**Assigned task:** Look through the records and copy every line in which "Hhfac" appears.

**Source data:**
------------------------------
Relaxed structures from a DFT study of these cases:
- the reaction Ga(hfac)2* + F* + Hhfac(g) → Ga(hfac)3* + HF(g) at the added Ga atom (originally bonded to 6 F) on GaF3(01-12) with one added GaF3 unit
- the reaction Ga(hfac)3* → Ga(hfac)3(g) at the added Ga atom (originally bonded to 6 F) on GaF3(01-12) with one added GaF3 unit
- the reaction Ga* + 3 F* → GaF3(g) at the added Ga atom (originally bonded to 6 F) on GaF3(01-12) with one added GaF3 unit
- the reaction Ga* + 3 F* + 3 Hhfac(g) → Ga(hfac)3(g) + 3 HF(g) at the added Ga atom (originally bonded to 6 F) on GaF3(01-12) with one added GaF3 unit
- the etch reaction GaF3(s) + 3 Hhfac(g) → Ga(hfac)3(g) + 3 HF(g) of bulk GaF3 (R-3c)
- the added Ga atom (originally bonded to 6 F) carrying 2 hfac (the surface has 2 F fewer) on GaF3(01-12) with one added GaF3 unit
- the added Ga atom (originally bonded to 6 F) carrying 3 hfac (the surface has 3 F fewer) on GaF3(01-12) with one added GaF3 unit

They can include metastable forms and reference structures, such as a clean host or a free molecule. Learned potentials proposed many of the starting structures, and made any amorphous part.

A slab (C15F162Ga49H3O6), relaxed in r2SCAN+rVV10 with the first 56 atoms held:
235
Lattice="14.2072 0 0 0.9766 14.1736 0 0 0 32.5" pbc="T T F"
F 6.819 0.623 6
F 13.922 0.623 6
F 3.511 4.167 6.001
F 10.614 4.166 6
F 7.306 7.71 6
F 14.411 7.71 6.001
F 3.999 11.253 6.001
F 11.103 11.253 6
F 2.131 0.551 7.268
F 9.235 0.551 7.268
F 4.355 1.89 7.332
F 11.459 1.89 7.331
F 5.927 4.095 7.269
F 13.031 4.095 7.268
F 1.047 5.433 7.332
F 8.151 5.433 7.331
F 2.62 7.638 7.269
F 9.723 7.638 7.268
F 4.843 8.977 7.332
F 11.947 8.977 7.331
F 6.415 11.182 7.269
F 13.519 11.181 7.269
F 1.536 12.52 7.332
F 8.639 12.52 7.331
Ga 0.254 0.226 7.605
Ga 7.357 0.226 7.605
Ga 4.05 3.77 7.606
Ga 11.153 3.77 7.605
Ga 0.742 7.313 7.606
Ga 7.846 7.313 7.605
Ga 4.538 10.857 7.606
Ga 11.642 10.857 7.605
Ga 3.792 0.278 8.02
Ga 10.896 0.278 8.02
Ga 0.484 3.821 8.02
Ga 7.588 3.821 8.02
Ga 4.28 7.365 8.02
Ga 11.384 7.365 8.02
Ga 0.973 10.908 8.02
Ga 8.076 10.908 8.02
F 7.137 2.047 8.249
F 14.241 2.047 8.249
F 2.252 3.317 8.225
F 9.355 3.317 8.225
F 3.829 5.591 8.25
F 10.933 5.591 8.249
F 6.048 6.86 8.226
F 13.151 6.86 8.225
F 7.626 9.134 8.249
F 14.729 9.134 8.25
F 2.74 10.403 8.226
F 9.844 10.403 8.225
F 4.318 12.678 8.249
F 11.421 12.678 8.249
F 6.536 13.947 8.225
F 13.639 13.947 8.225
F 4.573 3.44 9.461
F 11.675 3.44 9.464
F 1.251 6.996 9.476
F 8.373 6.982 9.457
F 12.159 10.546 9.479
F 5.028 10.571 9.51
F 1.752 14.078 9.467
F 8.864 14.078 9.461
F 3.408 0.871 9.71
F 10.522 0.876 9.712
F 7.213 4.422 9.71
F 14.312 4.418 9.71
F 3.906 7.957 9.71
F 11.017 7.969 9.708
F 7.712 11.527 9.701
F 14.809 11.531 9.7
F 5.768 0.89 10.839
F 6.258 7.963 10.846
F 8.622 9.326 10.848
F 12.87 0.889 10.86
F 1.009 2.244 10.876
F 8.118 2.245 10.869
F 2.458 4.428 10.852
F 9.566 4.423 10.86
F 4.816 5.778 10.861
F 11.912 5.781 10.867
F 13.365 7.975 10.882
F 1.503 9.328 10.868
F 2.965 11.538 10.916
F 10.069 11.53 10.873
F 5.292 12.866 10.937
F 12.403 12.873 10.897
Ga 0.467 0.468 11.217
Ga 7.569 0.468 11.207
Ga 4.264 4.012 11.209
Ga 11.37 4.007 11.212
Ga 0.964 7.554 11.243
Ga 8.062 7.557 11.202
Ga 4.759 11.09 11.326
Ga 11.862 11.093 11.25
Ga 1.21 11.109 11.445
Ga 4.024 0.475 11.468
Ga 11.128 0.471 11.479
Ga 0.718 4.019 11.477
Ga 7.82 4.017 11.477
Ga 4.517 7.549 11.478
Ga 11.618 7.556 11.473
Ga 8.316 11.103 11.455
F 2.211 0.069 11.844
F 9.32 0.063 11.836
F 3.727 2.306 11.826
F 10.84 2.299 11.845
F 6.012 3.596 11.829
F 13.115 3.594 11.832
F 0.415 5.838 11.839
F 7.534 5.844 11.834
F 2.71 7.115 11.821
F 9.809 7.132 11.814
F 4.205 9.36 11.847
F 11.321 9.379 11.844
F 6.531 10.644 11.81
F 13.62 10.676 11.821
F 0.906 12.938 11.839
F 8.019 12.937 11.83
F 0.083 1.112 12.99
F 7.206 1.123 12.973
F 3.889 4.649 12.977
F 10.998 4.634 12.986
F 0.621 8.168 13.024
F 7.683 8.185 12.965
F 11.553 11.707 13.039
F 4.48 11.628 13.134
F 11.679 0.143 13.241
F 4.594 0.176 13.21
F 1.254 3.668 13.234
F 8.358 3.676 13.236
F 5.051 7.175 13.229
F 12.155 7.179 13.223
F 1.751 10.767 13.188
F 8.88 10.764 13.189
F 1.532 5.984 14.439
F 2.97 8.147 14.447
F 10.059 8.099 14.406
F 5.312 9.473 14.432
F 12.433 9.492 14.426
F 6.797 11.687 14.408
F 9.169 13.09 14.444
F 2.474 1.069 14.456
F 9.592 1.054 14.465
F 11.969 2.432 14.517
F 4.868 2.461 14.45
F 6.276 4.584 14.46
F 13.377 4.564 14.466
F 8.653 5.98 14.482
F 13.878 11.698 14.496
F 2.018 13.095 14.482
Ga 0.679 0.734 14.671
Ga 7.786 0.705 14.652
Ga 11.573 4.233 14.672
Ga 4.472 4.255 14.663
Ga 8.259 7.784 14.652
Ga 1.179 7.79 14.75
Ga 12.073 11.279 14.767
Ga 4.297 0.693 15.042
Ga 1.468 11.319 14.99
Ga 5.032 11.267 14.955
Ga 8.547 11.327 15.022
Ga 11.383 0.669 15.082
Ga 0.981 4.247 15.086
Ga 8.075 4.224 15.092
Ga 11.856 7.748 15.057
Ga 4.77 7.775 15.084
F 10.366 10.847 15.315
F 4.757 13.078 15.348
F 6.155 0.237 15.358
F 13.252 0.258 15.404
F 0.516 2.398 15.441
F 7.619 2.371 15.431
F 2.833 3.794 15.372
F 9.93 3.773 15.372
F 4.302 5.92 15.43
F 11.409 5.897 15.431
F 6.631 7.328 15.376
F 13.705 7.347 15.384
F 0.906 9.541 15.356
F 8.098 9.479 15.353
F 3.229 10.865 15.367
F 11.886 13.009 15.429
F 11.041 1.165 16.728
F 4.02 1.258 16.673
F 0.647 4.8 16.709
F 7.731 4.763 16.713
F 1.943 7.422 16.731
F 11.423 8.246 16.672
O 5.613 10.774 16.723
F 8.286 11.907 16.669
F 1.124 11.995 16.674
F 4.447 8.224 16.753
F 12.542 10.707 16.784
C 6.058 11.298 17.772
O 3.443 12.561 17.766
F 7.558 9.426 17.914
O 2.091 9.876 17.864
F 10.97 11.744 17.939
F 13.734 1.889 18.021
C 1.896 7.528 18.116
C 12.084 11.068 18.101
C 5.724 12.524 18.369
C 4.46 13.07 18.352
F 0.62 7.397 18.453
Ga 1.872 11.734 18.492
H 12.251 13.753 18.495
F 2.592 6.517 18.585
C 2.395 8.903 18.6
C 6.959 10.371 18.62
F 2.384 0.989 18.69
F 11.859 9.948 18.728
C 13.26 11.86 18.654
C 13.174 13.238 18.712
O 14.258 11.124 18.919
H 6.448 12.951 19.047
C 14.33 13.964 19.002
O 1.282 13.487 19.122
C 3.265 0.153 19.229
C 13.286 1.319 19.151
F 7.876 11.046 19.315
F 4.409 0.812 19.435
F 12.042 1.742 19.377
F 6.14 9.758 19.51
C 2.992 8.948 19.856
O 2.749 11.302 20.148
F 14.06 1.719 20.158
H 3.313 8.036 20.334
F 3.774 13.95 20.435
C 3.148 10.158 20.517
C 3.833 10.19 21.891
F 4.795 11.115 21.898
F 4.375 9.012 22.211
F 2.936 10.51 22.833

A slab (C15F162Ga49H3O6), relaxed in r2SCAN+rVV10 with the first 56 atoms held:
235
Lattice="14.2072 0 0 0.9766 14.1736 0 0 0 32.5" pbc="T T F"
F 6.819 0.623 6
F 13.922 0.623 6
F 3.511 4.167 6.001
F 10.614 4.166 6
F 7.306 7.71 6
F 14.411 7.71 6.001
F 3.999 11.253 6.001
F 11.103 11.253 6
F 2.131 0.551 7.268
F 9.235 0.551 7.268
F 4.355 1.89 7.332
F 11.459 1.89 7.331
F 5.927 4.095 7.269
F 13.031 4.095 7.268
F 1.047 5.433 7.332
F 8.151 5.433 7.331
F 2.62 7.638 7.269
F 9.723 7.638 7.268
F 4.843 8.977 7.332
F 11.947 8.977 7.331
F 6.415 11.182 7.269
F 13.519 11.181 7.269
F 1.536 12.52 7.332
F 8.639 12.52 7.331
Ga 0.254 0.226 7.605
Ga 7.357 0.226 7.605
Ga 4.05 3.77 7.606
Ga 11.153 3.77 7.605
Ga 0.742 7.313 7.606
Ga 7.846 7.313 7.605
Ga 4.538 10.857 7.606
Ga 11.642 10.857 7.605
Ga 3.792 0.278 8.02
Ga 10.896 0.278 8.02
Ga 0.484 3.821 8.02
Ga 7.588 3.821 8.02
Ga 4.28 7.365 8.02
Ga 11.384 7.365 8.02
Ga 0.973 10.908 8.02
Ga 8.076 10.908 8.02
F 7.137 2.047 8.249
F 14.241 2.047 8.249
F 2.252 3.317 8.225
F 9.355 3.317 8.225
F 3.829 5.591 8.25
F 10.933 5.591 8.249
F 6.048 6.86 8.226
F 13.151 6.86 8.225
F 7.626 9.134 8.249
F 14.729 9.134 8.25
F 2.74 10.403 8.226

Relaxed structures: Cmcm InPO4(010) on P42/mnm GeO2(101)

2 cells of InPO4(010) on 3 of GeO2(101), with [100] along [10-1]; the film is strained by −1.4% and −2.7% in the plane and +1.7% along its normal. The learned potential PET-MAD placed the film on the substrate, for up to three pairs of terminations. DFT then relaxed up to 6 Å on each side of the interface, with the rest of the substrate held and the rest of the film rigid, and the same atoms of each slab alone.

The interface (48 Ge, 20 In, 176 O and 20 P atoms), relaxed in r2SCAN+rVV10:
264
Lattice="0 5.2558 0 -13.1987 0 0 0 0 53.76" pbc="T T F"
O -12.468 1.678 6.817
O -8.069 1.678 6.817
O -3.669 1.678 6.817
O -11.733 4.305 6.818
O -7.333 4.305 6.818
O -2.934 4.305 6.818
Ge -12.819 0.202 7.689
Ge -8.42 0.202 7.689
Ge -4.02 0.202 7.689
Ge -11.384 2.829 7.689
Ge -6.985 2.829 7.689
Ge -2.585 2.829 7.689
O -10.222 1.628 8.373
O -5.823 1.628 8.373
O -1.423 1.628 8.373
O -9.58 4.257 8.378
O -5.18 4.257 8.378
O -0.781 4.257 8.378
O -12.277 0.387 9.414
O -7.878 0.387 9.414
O -3.478 0.387 9.414
O -11.921 3.014 9.414
O -7.521 3.014 9.414
O -3.121 3.014 9.414
Ge -10.955 1.548 10.102
Ge -6.556 1.548 10.102
Ge -2.156 1.548 10.102
Ge -8.843 4.176 10.103
Ge -4.444 4.176 10.103
Ge -0.044 4.176 10.103
O -10.119 0.058 10.852
O -5.72 0.058 10.852
O -1.32 0.058 10.852
O -9.679 2.686 10.853
O -5.28 2.686 10.853
O -0.88 2.686 10.853
O -11.851 1.473 11.772
O -7.451 1.473 11.772
O -3.052 1.473 11.772
O -12.346 4.1 11.772
O -7.947 4.1 11.772
O -3.547 4.1 11.772
Ge -8.799 2.609 12.513
Ge -4.4 2.609 12.513
Ge 0 2.609 12.513
Ge -10.999 5.237 12.513
Ge -6.599 5.237 12.513
Ge -2.2 5.237 12.513
O -9.655 1.106 13.248
O -5.255 1.106 13.248
O -0.856 1.106 13.248
O -10.143 3.734 13.248
O -5.744 3.734 13.248
O -1.344 3.734 13.248
O -12.343 2.539 14.184
O -7.943 2.539 14.184
O -3.544 2.539 14.184
O -11.855 5.167 14.184
O -7.455 5.167 14.184
O -3.055 5.167 14.184
Ge -8.799 1.036 14.919
Ge -4.4 1.036 14.919
Ge 0 1.036 14.919
Ge -10.999 3.664 14.919
Ge -6.599 3.664 14.919
Ge -2.2 3.664 14.919
O -10.143 2.161 15.655
O -5.744 2.161 15.655
O -1.344 2.161 15.655
O -9.655 4.789 15.655
O -5.255 4.789 15.655
O -0.856 4.789 15.655
O -12.343 0.966 16.591
O -7.943 0.966 16.591
O -3.544 0.966 16.591
O -11.855 3.594 16.591
O -7.455 3.594 16.591
O -3.055 3.594 16.591
Ge -10.999 2.091 17.326
Ge -6.599 2.091 17.326
Ge -2.2 2.091 17.326
Ge -8.799 4.719 17.326
Ge -4.4 4.719 17.326
Ge 0 4.719 17.326
O -10.143 0.588 18.062
O -5.744 0.588 18.062
O -1.344 0.588 18.062
O -9.655 3.216 18.062
O -5.255 3.216 18.062
O -0.856 3.216 18.062
O -11.855 2.021 18.998
O -7.455 2.021 18.998
O -3.055 2.021 18.998
O -12.343 4.649 18.998
O -7.943 4.649 18.998
O -3.544 4.649 18.998
Ge -10.999 0.518 19.733
Ge -6.599 0.518 19.733
Ge -2.2 0.518 19.733
Ge -8.799 3.146 19.733
Ge -4.4 3.146 19.733
Ge 0 3.146 19.733
O -9.64 1.635 20.452
O -5.229 1.63 20.463
O -0.848 1.639 20.479
O -10.171 4.267 20.465
O -5.755 4.274 20.463
O -1.348 4.28 20.485
O -11.875 0.454 21.405
O -7.457 0.455 21.393
O -3.046 0.458 21.421
O -12.351 3.067 21.407
O -7.945 3.091 21.389
O -3.537 3.081 21.415
Ge -8.768 1.577 22.108
Ge -11.072 4.205 22.135
Ge -6.62 4.225 22.134
Ge -13.175 1.558 22.173
Ge -4.362 1.566 22.152
Ge -2.225 4.218 22.167
O -9.705 0.08 22.797
O -5.258 0.062 22.849
O -10.118 2.706 22.765
O -5.761 2.685 22.76
O -1.325 2.704 22.834
O -0.866 0.069 22.911
O -7.982 1.496 23.809
O -7.497 4.102 23.832
O -12.332 1.488 23.88
O -3.584 1.496 23.881
O -11.843 4.085 23.873
O -3.057 4.111 23.887
Ge -10.795 2.572 24.422
Ge -6.448 2.56 24.418
Ge -2.028 2.583 24.495
Ge -9.005 5.203 24.457
Ge -4.567 5.211 24.595
Ge -0.198 5.25 24.677
O -5.298 3.664 25.25
O -5.906 1.125 25.273
O -10.062 1.197 25.311
O -9.609 3.729 25.304
O -1.428 1.176 25.378
O -0.925 3.735 25.434
O -12.351 0.188 26.214
O -3.936 0.167 26.418
O -6.543 4.975 27.239
P -5.097 0.192 27.412
P -11.559 0.295 27.46
O -10.126 5.064 27.521
O -11.585 1.845 27.93
O -5.094 1.655 28.083
In -0.13 2.968 28.485
In -9.947 3.189 28.461
In -6.61 3.212 28.457
O -1.719 1.533 28.609
O -4.658 4.433 28.55
O -12.252 4.704 28.553
O -8.297 1.732 28.651
In -3.404 2.809 28.706
O -1.807 4.276 28.8
O -8.285 4.369 29.058
P -1.771 0.322 29.666
P -8.311 0.531 29.702
O -3.065 0.496 30.429
O -0.536 0.4 30.507
O -9.598 0.626 30.493
O -7.029 0.615 30.501
O -6.213 3.111 30.495
O -10.473 3.154 30.485
O -13.017 3.001 30.592
O -3.639 3.078 30.737
P -11.709 3.094 31.343
P -5.007 3.097 31.382
O -11.656 1.845 32.297
O -5.056 1.845 32.297
O -11.675 4.351 32.295
O -5.076 4.351 32.295
In -10.012 0.466 32.55
In -6.712 0.472 32.552
In -3.413 0.466 32.55
In -0.113 0.472 32.552
O -8.356 1.841 32.801
O -1.756 1.841 32.801
O -8.364 4.348 32.805
O -1.765 4.348 32.805
P -8.36 3.094 33.737
P -1.76 3.094 33.737
O -9.645 3.1 34.525
O -7.073 3.084 34.527
O -3.045 3.1 34.525
O -0.474 3.084 34.527
O -12.951 0.48 34.616
O -10.377 0.451 34.615
O -6.351 0.48 34.616
O -3.777 0.451 34.615
P -11.662 0.469 35.401
P -5.062 0.469 35.401
O -11.675 1.723 36.334
O -5.076 1.723 36.334
O -11.656 4.473 36.335
O -5.056 4.473 36.335
In -10.012 3.094 36.589
In -6.712 3.1 36.59
In -3.413 3.094 36.589
In -0.113 3.1 36.59
O -8.364 1.72 36.843
O -1.765 1.72 36.843
O -8.356 4.469 36.84
O -1.756 4.469 36.84
P -8.36 0.466 37.776
P -1.76 0.466 37.776
O -9.645 0.472 38.563
O -7.073 0.456 38.565
O -3.045 0.472 38.563
O -0.474 0.456 38.565
O -12.951 3.108 38.655
O -10.377 3.079 38.654
O -6.351 3.108 38.655
O -3.777 3.079 38.654
P -11.662 3.097 39.439
P -5.062 3.097 39.439
O -11.656 1.845 40.373
O -5.056 1.845 40.373
O -11.675 4.351 40.372
O -5.076 4.351 40.372
In -10.012 0.466 40.627
In -6.712 0.472 40.629
In -3.413 0.466 40.627
In -0.113 0.472 40.629
O -8.356 1.841 40.878
O -1.756 1.841 40.878
O -8.364 4.348 40.882
O -1.765 4.348 40.882
P -8.414 3.093 41.802
P -1.815 3.093 41.802
O -9.788 3.101 42.429
O -3.189 3.101 42.429
O -13.038 0.415 42.723
O -6.439 0.415 42.723
O -10.494 0.579 42.716
O -3.895 0.579 42.716
O -7.213 3.051 42.705
O -0.613 3.051 42.705
P -11.763 0.447 43.532
P -5.164 0.447 43.532
O -11.688 4.387 44.385
O -5.088 4.387 44.385
O -11.83 1.69 44.525
O -5.23 1.69 44.525
In -10.1 2.864 44.46
In -3.501 2.864 44.46
O -8.814 4.488 44.617
O -2.215 4.488 44.617
In -6.904 3.343 44.781
In -0.305 3.343 44.781
O -8.355 1.731 45.123
O -1.756 1.731 45.123
P -8.518 0.254 45.825
P -1.919 0.254 45.825
O -7.122 4.98 46.21
O -0.523 4.98 46.21
O -9.642 0.339 46.767
O -3.042 0.339 46.767

The strained slab of Cmcm InPO4(010) alone (20 In, 80 O and 20 P atoms), relaxed in r2SCAN+rVV10:
120
Lattice="0 5.2558 0 -13.1987 0 0 0 0 33.6" pbc="T T F"
O -12.896 0.398 6.631
O -6.296 0.485 6.633
O -3.786 1.147 7.194
O -10.386 4.99 7.192
P -11.773 0.29 7.569
P -5.174 0.592 7.571
O -11.583 1.761 8.278
O -4.984 4.377 8.279
In -3.548 2.736 8.654
In -10.148 3.401 8.653
O -5.491 1.613 8.78
O -12.091 4.525 8.778
O -1.739 1.524 8.92
In -0.145 2.872 8.883
In -6.744 3.267 8.885
O -8.342 4.613 8.92
O -8.473 1.908 8.973
O -1.875 4.23 8.973
P -1.822 0.264 9.881
P -8.422 0.618 9.881
O -0.571 0.299 10.722
O -3.11 0.402 10.665
O -9.709 0.489 10.665
O -7.168 0.573 10.72
O -10.459 3.1 10.713
O -3.862 3.055 10.711
O -13.035 2.97 10.922
O -6.439 3.152 10.924
P -11.683 3.067 11.589
P -5.085 3.075 11.589
O -11.632 1.819 12.518
O -5.032 1.819 12.518
O -11.651 4.325 12.517
O -5.052 4.325 12.517
In -9.988 0.44 12.772
In -6.688 0.447 12.774
In -3.389 0.44 12.772
In -0.089 0.447 12.774
O -8.332 1.815 13.023
O -1.732 1.815 13.023
O -8.34 4.322 13.027
O -1.74 4.322 13.027
P -8.336 3.068 13.959
P -1.736 3.068 13.959
O -9.62 3.074 14.746
O -7.049 3.058 14.749
O -3.021 3.074 14.746
O -0.45 3.058 14.749
O -10.353 0.426 14.837
O -3.753 0.426 14.837
O -12.927 0.455 14.838
O -6.327 0.455 14.838
P -11.637 0.444 15.622
P -5.038 0.444 15.622
O -11.651 1.697 16.555
O -5.052 1.697 16.555
O -11.632 4.447 16.557
O -5.032 4.447 16.557
In -9.988 3.068 16.81
In -6.688 3.075 16.812
In -3.389 3.068 16.81
In -0.089 3.075 16.812
O -8.34 1.694 17.065
O -1.74 1.694 17.065
O -8.332 4.443 17.061
O -1.732 4.443 17.061
P -8.336 0.44 17.997
P -1.736 0.44 17.997
O -9.62 0.446 18.785
O -7.049 0.43 18.787
O -3.021 0.446 18.785
O -0.45 0.43 18.787
O -12.927 3.083 18.876
O -10.353 3.054 18.876
O -6.327 3.083 18.876
O -3.753 3.054 18.876
P -11.637 3.072 19.661
P -5.038 3.072 19.661
O -11.632 1.819 20.595
O -5.032 1.819 20.595
O -11.651 4.325 20.594
O -5.052 4.325 20.594
In -9.988 0.44 20.849
In -3.389 0.44 20.849
In -6.688 0.447 20.85
In -0.089 0.447 20.85
O -8.332 1.815 21.1
O -1.732 1.815 21.1
O -8.34 4.322 21.103
O -1.74 4.322 21.103
P -8.39 3.068 22.024
P -1.791 3.068 22.024
O -9.764 3.076 22.651
O -3.165 3.076 22.651
O -13.014 0.389 22.945
O -6.415 0.389 22.945
O -10.47 0.553 22.938
O -3.871 0.553 22.938
O -7.188 3.026 22.927
O -0.589 3.026 22.927
P -11.739 0.421 23.753
P -5.14 0.421 23.753
O -11.664 4.362 24.607
O -5.064 4.362 24.607
O -11.806 1.665 24.746
O -5.206 1.665 24.746
In -10.076 2.838 24.682
In -3.477 2.838 24.682
O -8.79 4.463 24.839
O -2.19 4.463 24.839
In -6.88 3.317 25.002
In -0.281 3.317 25.002
O -8.331 1.705 25.345
O -1.732 1.705 25.345
P -8.494 0.228 26.047
P -1.895 0.228 26.047
O -7.098 4.955 26.432
O -0.498 4.955 26.432
O -9.618 0.314 26.989
O -3.018 0.314 26.989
------------------------------
**Response to the exercise:**
- the reaction Ga(hfac)2* + F* + Hhfac(g) → Ga(hfac)3* + HF(g) at the added Ga atom (originally bonded to 6 F) on GaF3(01-12) with one added GaF3 unit
- the reaction Ga* + 3 F* + 3 Hhfac(g) → Ga(hfac)3(g) + 3 HF(g) at the added Ga atom (originally bonded to 6 F) on GaF3(01-12) with one added GaF3 unit
- the etch reaction GaF3(s) + 3 Hhfac(g) → Ga(hfac)3(g) + 3 HF(g) of bulk GaF3 (R-3c)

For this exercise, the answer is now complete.